> Problem
Return every record below exactly as given.

> Recorded information
Calculated properties

- a (110) superlattice of perovskite SrTiO3 and BaTiO3, 1 and 1 cation planes in turn, stress-free, space group Pm, pseudocubic axes a ≤ b, single domain at 0 K and fixed strain: PBEsol (remark: the same calculation in r2SCAN+rVV10 missed its lab check; the cell is polar, so this may be a frozen ferroelectric's response; omits the quantum motion that keeps real SrTiO3 non-polar) orientationally averaged static dielectric constant 149, static permittivity ε_⊥ perpendicular to the layers 66.4, static dielectric constant along a 87.3, static relative permittivity along the b axis 87.3, static dielectric constant along c 273
- gas-phase reaction [Cu(OMe)]2 → 2 Cu(OMe): r2SCAN-D4//PBE0-D3(BJ) (remark: not checked against measurements) dissociation enthalpy at 298 K 222.0 kJ mol⁻¹
- two hydrogen atoms substituting for one oxygen atom in a low-density amorphous InGaZnO₄ model (5.24 g/cm³): DD-PBE0 (remark: a learned potential made the glass; not checked against measurements) standard deviation of the per-H reaction energy for H uptake by the vacancy from H₂ gas across sites, charge state 0 when empty, 0 when filled, E_F at the conduction band minimum 0.22 eV, standard deviation of the per-H reaction energy for H uptake by the vacancy from H₂ gas across sites, charge state +2 when empty, 0 when filled, E_F at the conduction band minimum 0.28 eV
- SiH adlayer on Si-terminated TaSi₂(101̄2), surface cell area 1.53 nm²: rev-vdW-DF2 Φ at 0.7 adsorbates per nm² 4.89 eV, average Bader charge per adsorbate at a coverage of 0.7 nm⁻² -0.21 e, Φ at 2.0 adsorbates per nm² 4.75 eV, average Bader charge per adsorbate at a coverage of 2.0 nm⁻² -0.19 e, Φ at 3.9 adsorbates per nm² 4.62 eV, average Bader charge per adsorbate at a coverage of 3.9 nm⁻² -0.20 e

> Response to this exercise
Calculated properties

- a (110) superlattice of perovskite SrTiO3 and BaTiO3, 1 and 1 cation planes in turn, stress-free, space group Pm, pseudocubic axes a ≤ b, single domain at 0 K and fixed strain: PBEsol (remark: the same calculation in r2SCAN+rVV10 missed its lab check; the cell is polar, so this may be a frozen ferroelectric's response; omits the quantum motion that keeps real SrTiO3 non-polar) orientationally averaged static dielectric constant 149, static permittivity ε_⊥ perpendicular to the layers 66.4, static dielectric constant along a 87.3, static relative permittivity along the b axis 87.3, static dielectric constant along c 273
- gas-phase reaction [Cu(OMe)]2 → 2 Cu(OMe): r2SCAN-D4//PBE0-D3(BJ) (remark: not checked against measurements) dissociation enthalpy at 298 K 222.0 kJ mol⁻¹
- two hydrogen atoms substituting for one oxygen atom in a low-density amorphous InGaZnO₄ model (5.24 g/cm³): DD-PBE0 (remark: a learned potential made the glass; not checked against measurements) standard deviation of the per-H reaction energy for H uptake by the vacancy from H₂ gas across sites, charge state 0 when empty, 0 when filled, E_F at the conduction band minimum 0.22 eV, standard deviation of the per-H reaction energy for H uptake by the vacancy from H₂ gas across sites, charge state +2 when empty, 0 when filled, E_F at the conduction band minimum 0.28 eV
- SiH adlayer on Si-terminated TaSi₂(101̄2), surface cell area 1.53 nm²: rev-vdW-DF2 Φ at 0.7 adsorbates per nm² 4.89 eV, average Bader charge per adsorbate at a coverage of 0.7 nm⁻² -0.21 e, Φ at 2.0 adsorbates per nm² 4.75 eV, average Bader charge per adsorbate at a coverage of 2.0 nm⁻² -0.19 e, Φ at 3.9 adsorbates per nm² 4.62 eV, average Bader charge per adsorbate at a coverage of 3.9 nm⁻² -0.20 e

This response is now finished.